Instructions to follow. What do the lines from the top of the data through the line with "According to HSE, Bi₂AlRuO₆" say? Quote them exactly and include both ends.

Data excerpts.

================

Simulation summary

In experiments on Fe (Im-3m), the saturation moment per atom is 2.22 μB (from saturation magnetisation). At the r²SCAN level, bcc iron (Im-3m, No. 229) shows a net magnetization of 2.7 μ_B/atom.

According to HSE, Bi₂AlRuO₆ (R3, No. 146) (1/1 superlattice) has a net magnetization of 0.1 μ_B/atom.

At the WC level, Fe₆NiPt (P4/mmm, No. 123) (1/1 superlattice) shows a net magnetization of 2.1 μ_B/atom.

According to GGA-PBEsol, CrMoNi₆ (P2₁/m, No. 11) (2/2 superlattice) (remark: not the ground state) has a net magnetization of 0.2 μ_B/atom.

At the RPBE level, Fe₂Pt₄CuNi (P4/mmm, No. 123) (1/1 superlattice) (remark: not the ground state) shows a net magnetization of 1.1 μ_B/atom.

According to rev-vdW-DF2, MoVS2Se2 (P3m1) has a net magnetization of 0.1 μ_B/atom.

According to GGA-PBEsol, TiVCo₄Sn₂ (P4/nmm, No. 129) (2/2 superlattice) has a net magnetization of 0.6 μ_B/atom.

According to AM05, Cd₂MnNiS₄ (P3m1, No. 156) (2/2 superlattice) has a net magnetization of 0.8 μ_B/atom.

According to GGA-PBE, Mn6AgZnN2 (P4/mmm) has a net magnetization of 1.1 μ_B/atom.

At the TPSS level, Co₂NiIrAl₄ (P4/mmm, No. 123) (1/1 superlattice) (remark: doubtful) shows a net magnetization of 0.1 μ_B/atom.

According to GGA-PBE, Co₂GeSi (P2₁/m, No. 11) has a net magnetization of 0.1 μ_B/atom.

According to DFT-LDA, an ultrathin sheet of CoO₂ (cobalt dioxide) (two monolayers in the same orientation, oxygen above cobalt) has a net magnetization of 0.3 μ_B/atom.

At the GGA-PBEsol level, MnFeW₂Si₄ (Pmm2, No. 25) (1/1 superlattice) shows a net magnetization of 0.2 μ_B/atom.

At the GGA-PBEsol level, TiCrN₂ (P4/mmm, No. 123) (1/1 superlattice) shows a net magnetization of 0.6 μ_B/atom.

Experiment gives Ni (Fm-3m) a saturation moment per atom of 0.62 μB (0 K). At the r²SCAN level, fcc nickel shows a net magnetization of 0.7 μ_B/atom.

According to PBE+D3(BJ), VGeSe₄ (P-3m1, No. 164) (2/2 superlattice) has a net magnetization of 0.2 μ_B/atom.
First-principles data

PET-MAD-S 1.6 (machine-learned potential) gives Pb2GeGa5 [P3m1] (remark: without LO-TO splitting) an ω_max(Γ) of 286 1/cm.

PET-OMat-S+D3(BJ) (machine-learned potential) predicts that In3P2As [P3m1, no. 156] (under biaxial strain of -0.75% in the (0001) plane) (remark: without LO-TO splitting) has an ω_max(Γ) of 324 1/cm.

DFT (PBEsol) predicts that marcasite-type OsP2 [Pnnm] (+2% uniaxial strain along [100]) (remark: without LO-TO splitting) has an ω_max(Γ) of 531 1/cm.

DFT-LDA gives Zn2NCl [P3m1, no. 156] (remark: without LO-TO splitting) an ω_max(Γ) of 626 1/cm.

DFT (PBE) gives CdZnSn2O6 [R3] (remark: without LO-TO splitting) an ω_max(Γ) of 580 1/cm.

DFT (PBEsol) gives GaAlNP [P3m1, no. 156] (remark: without LO-TO splitting) an ω_max(Γ) of 543 1/cm.

DFT (PBEsol) predicts that Li2Pd [P6/mmm, no. 191] (remark: without LO-TO splitting) has an ω_max(Γ) of 482 1/cm.

SevenNet-l3i5 (machine-learned potential) gives TaMo [Pm-3m, no. 221] (under biaxial strain of +1% in the (111) plane) (remark: without LO-TO splitting) an ω_max(Γ) of 163 1/cm.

================

Task output.
Simulation summary

In experiments on Fe (Im-3m), the saturation moment per atom is 2.22 μB (from saturation magnetisation). At the r²SCAN level, bcc iron (Im-3m, No. 229) shows a net magnetization of 2.7 μ_B/atom.

According to HSE, Bi₂AlRuO₆ (R3, No. 146) (1/1 superlattice) has a net magnetization of 0.1 μ_B/atom.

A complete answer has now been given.